- _Activity_
Please print the whole of the listing that follows exactly.

- _Extracted records_
PBEsol ΔSCF on r2SCAN+rVV10 geometries predicts that an F atom (bonded to Si of the surface) of reacted HF (split into F (on Si) and H (on Si)) on pristine (010) facet of Pnma NiSi (smallest lattice constant b) (adsorbate coverage of 0.89 per nm²) (remark: its lab check passed, but had no case like this; the thin slab distorts; the surface is metastable, as it has a lower form; other products may be lower) has a core-level F 1s binding energy (from the Fermi level, calibrated to one measured line) of 685.07 eV.
B2GP-PLYP-D3(BJ)//ωB97X-D3(BJ) predicts that gaseous RhS (name: rhodium monosulfide) (remark: not checked against measurements) has a vertical ionization energy of 8.54 eV, an adiabatic ionization energy of 8.55 eV, a vertical electron affinity of 1.43 eV, an adiabatic electron affinity of 1.42 eV and an anion vertical detachment energy of 1.45 eV.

HSE06 ΔSCF on r2SCAN+rVV10 geometries predicts that a surface Ga atom (bonded to 4 O, and to O of the adsorbate; 2.3 Å below the adsorbate-free surface's top heavy atom) beside intact adsorbed iPrOH on amorphous InGaZnO4 with a surface OH density of 6.9 nm⁻² (θ = 0.86 nm⁻²) (remark: its lab check passed, but had no case like this; one small patch, and a learned potential made the glass; the surface is metastable, as it has a lower form; its calibration, in a metal, may not carry over) has a binding energy Eb of the gallium 2p3/2 level with respect to the vacuum level of the surface without adsorbates (calibrated to one measured line) of 1122.41 eV.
{"compound": "gas-phase reaction Ge(NHMe)4 → Ge(NHMe)3 + NHMe", "method": "PBE0-D3(BJ)", "Ge-N bond length to the leaving ligand in the reactant [angstrom]": 1.825, "total WMBO to the leaving ligand": 0.85, "relaxed force constant of the breaking bond [N/m]": 327, "net Bader charge on the leaving group in the reactant [e]": -0.55, "electronic dissociation energy with fragments kept at their geometries in the reactant [kJ mol⁻¹]": 353}
{"compound": "gas-phase reaction Ge(NMe2) → Ge + NMe2", "method": "PBE0-D3(BJ)", "Ge-N bond length to the leaving ligand in the reactant [angstrom]": 1.818, "total WMBO to the leaving ligand": 1.25, "relaxed force constant of the breaking bond [N/m]": 364, "net Bader charge on the leaving group in the reactant [e]": -0.49, "electronic dissociation energy with fragments kept at their geometries in the reactant [kJ mol⁻¹]": 320}
{"compound": "gas-phase reaction GeH(NMe2)3 → GeH(NMe2)2 + NMe2", "method": "PBE0-D3(BJ)", "Ge-N bond length to the leaving ligand in the reactant [angstrom]": 1.831, "total WMBO to the leaving ligand": 0.84, "relaxed force constant of the breaking bond [N/m]": 312, "net Bader charge on the leaving group in the reactant [e]": -0.55, "electronic dissociation energy with fragments kept at their geometries in the reactant [kJ mol⁻¹]": 312}
{"compound": "the gas-phase reaction GeCl3(NCO) → GeCl3 + NCO", "method": "PBE0-D3(BJ)", "Ge-N bond length to the leaving ligand in the reactant [angstrom]": 1.797, "total WMBO to the leaving ligand": 0.78, "relaxed force constant of the breaking bond [N/m]": 345, "net Bader charge on the leaving group in the reactant [e]": -0.58, "electronic dissociation energy with fragments kept at their geometries in the reactant [kJ mol⁻¹]": 384}
{"compound": "gas-phase reaction GeH3(NEt2) → GeH3 + NEt2", "method": "PBE0-D3(BJ)", "Ge-N bond length to the leaving ligand in the reactant [angstrom]": 1.840, "total WMBO to the leaving ligand": 0.88, "relaxed force constant of the breaking bond [N/m]": 317, "net Bader charge on the leaving group in the reactant [e]": -0.52, "electronic dissociation energy with fragments kept at their geometries in the reactant [kJ mol⁻¹]": 302}
{"compound": "the gas-phase reaction GeCl2(NH2Me) → GeCl2 + MeNH2", "method": "PBE0-D3(BJ)", "Ge-N bond length to the leaving ligand in the reactant [angstrom]": 2.154, "total WMBO to the leaving ligand": 0.51, "relaxed force constant of the breaking bond [N/m]": 90, "net Bader charge on the leaving group in the reactant [e]": 0.15, "electronic dissociation energy with fragments kept at their geometries in the reactant [kJ mol⁻¹]": 123}
{"compound": "gas-phase reaction GeH2(NMe3) → GeH2 + NMe3", "method": "PBE0-D3(BJ)", "Ge-N bond length to the leaving ligand in the reactant [angstrom]": 2.159, "total WMBO to the leaving ligand": 0.51, "relaxed force constant of the breaking bond [N/m]": 100, "net Bader charge on the leaving group in the reactant [e]": 0.12, "electronic dissociation energy with fragments kept at their geometries in the reactant [kJ mol⁻¹]": 136}
{"compound": "the gas-phase reaction GeH2(py) → GeH2 + pyridine", "system": "py: pyridine", "method": "PBE0-D3(BJ)", "Ge-N bond length to the leaving ligand in the reactant [angstrom]": 2.130, "total WMBO to the leaving ligand": 0.52, "relaxed force constant of the breaking bond [N/m]": 102, "net Bader charge on the leaving group in the reactant [e]": 0.11, "electronic dissociation energy with fragments kept at their geometries in the reactant [kJ mol⁻¹]": 123}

First-principles data

With PBEsol, we obtain for ScSr2NbO6 in No. 123 a second-order elastic constant C33 of 305.3 GPa and a second-order elastic constant C44 of 64.98 GPa.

- _Task result_
PBEsol ΔSCF on r2SCAN+rVV10 geometries predicts that an F atom (bonded to Si of the surface) of reacted HF (split into F (on Si) and H (on Si)) on pristine (010) facet of Pnma NiSi (smallest lattice constant b) (adsorbate coverage of 0.89 per nm²) (remark: its lab check passed, but had no case like this; the thin slab distorts; the surface is metastable, as it has a lower form; other products may be lower) has a core-level F 1s binding energy (from the Fermi level, calibrated to one measured line) of 685.07 eV.
B2GP-PLYP-D3(BJ)//ωB97X-D3(BJ) predicts that gaseous RhS (name: rhodium monosulfide) (remark: not checked against measurements) has a vertical ionization energy of 8.54 eV, an adiabatic ionization energy of 8.55 eV, a vertical electron affinity of 1.43 eV, an adiabatic electron affinity of 1.42 eV and an anion vertical detachment energy of 1.45 eV.

HSE06 ΔSCF on r2SCAN+rVV10 geometries predicts that a surface Ga atom (bonded to 4 O, and to O of the adsorbate; 2.3 Å below the adsorbate-free surface's top heavy atom) beside intact adsorbed iPrOH on amorphous InGaZnO4 with a surface OH density of 6.9 nm⁻² (θ = 0.86 nm⁻²) (remark: its lab check passed, but had no case like this; one small patch, and a learned potential made the glass; the surface is metastable, as it has a lower form; its calibration, in a metal, may not carry over) has a binding energy Eb of the gallium 2p3/2 level with respect to the vacuum level of the surface without adsorbates (calibrated to one measured line) of 1122.41 eV.
{"compound": "gas-phase reaction Ge(NHMe)4 → Ge(NHMe)3 + NHMe", "method": "PBE0-D3(BJ)", "Ge-N bond length to the leaving ligand in the reactant [angstrom]": 1.825, "total WMBO to the leaving ligand": 0.85, "relaxed force constant of the breaking bond [N/m]": 327, "net Bader charge on the leaving group in the reactant [e]": -0.55, "electronic dissociation energy with fragments kept at their geometries in the reactant [kJ mol⁻¹]": 353}
{"compound": "gas-phase reaction Ge(NMe2) → Ge + NMe2", "method": "PBE0-D3(BJ)", "Ge-N bond length to the leaving ligand in the reactant [angstrom]": 1.818, "total WMBO to the leaving ligand": 1.25, "relaxed force constant of the breaking bond [N/m]": 364, "net Bader charge on the leaving group in the reactant [e]": -0.49, "electronic dissociation energy with fragments kept at their geometries in the reactant [kJ mol⁻¹]": 320}
{"compound": "gas-phase reaction GeH(NMe2)3 → GeH(NMe2)2 + NMe2", "method": "PBE0-D3(BJ)", "Ge-N bond length to the leaving ligand in the reactant [angstrom]": 1.831, "total WMBO to the leaving ligand": 0.84, "relaxed force constant of the breaking bond [N/m]": 312, "net Bader charge on the leaving group in the reactant [e]": -0.55, "electronic dissociation energy with fragments kept at their geometries in the reactant [kJ mol⁻¹]": 312}
{"compound": "the gas-phase reaction GeCl3(NCO) → GeCl3 + NCO", "method": "PBE0-D3(BJ)", "Ge-N bond length to the leaving ligand in the reactant [angstrom]": 1.797, "total WMBO to the leaving ligand": 0.78, "relaxed force constant of the breaking bond [N/m]": 345, "net Bader charge on the leaving group in the reactant [e]": -0.58, "electronic dissociation energy with fragments kept at their geometries in the reactant [kJ mol⁻¹]": 384}
{"compound": "gas-phase reaction GeH3(NEt2) → GeH3 + NEt2", "method": "PBE0-D3(BJ)", "Ge-N bond length to the leaving ligand in the reactant [angstrom]": 1.840, "total WMBO to the leaving ligand": 0.88, "relaxed force constant of the breaking bond [N/m]": 317, "net Bader charge on the leaving group in the reactant [e]": -0.52, "electronic dissociation energy with fragments kept at their geometries in the reactant [kJ mol⁻¹]": 302}
{"compound": "the gas-phase reaction GeCl2(NH2Me) → GeCl2 + MeNH2", "method": "PBE0-D3(BJ)", "Ge-N bond length to the leaving ligand in the reactant [angstrom]": 2.154, "total WMBO to the leaving ligand": 0.51, "relaxed force constant of the breaking bond [N/m]": 90, "net Bader charge on the leaving group in the reactant [e]": 0.15, "electronic dissociation energy with fragments kept at their geometries in the reactant [kJ mol⁻¹]": 123}
{"compound": "gas-phase reaction GeH2(NMe3) → GeH2 + NMe3", "method": "PBE0-D3(BJ)", "Ge-N bond length to the leaving ligand in the reactant [angstrom]": 2.159, "total WMBO to the leaving ligand": 0.51, "relaxed force constant of the breaking bond [N/m]": 100, "net Bader charge on the leaving group in the reactant [e]": 0.12, "electronic dissociation energy with fragments kept at their geometries in the reactant [kJ mol⁻¹]": 136}
{"compound": "the gas-phase reaction GeH2(py) → GeH2 + pyridine", "system": "py: pyridine", "method": "PBE0-D3(BJ)", "Ge-N bond length to the leaving ligand in the reactant [angstrom]": 2.130, "total WMBO to the leaving ligand": 0.52, "relaxed force constant of the breaking bond [N/m]": 102, "net Bader charge on the leaving group in the reactant [e]": 0.11, "electronic dissociation energy with fragments kept at their geometries in the reactant [kJ mol⁻¹]": 123}

First-principles data

With PBEsol, we obtain for ScSr2NbO6 in No. 123 a second-order elastic constant C33 of 305.3 GPa and a second-order elastic constant C44 of 64.98 GPa.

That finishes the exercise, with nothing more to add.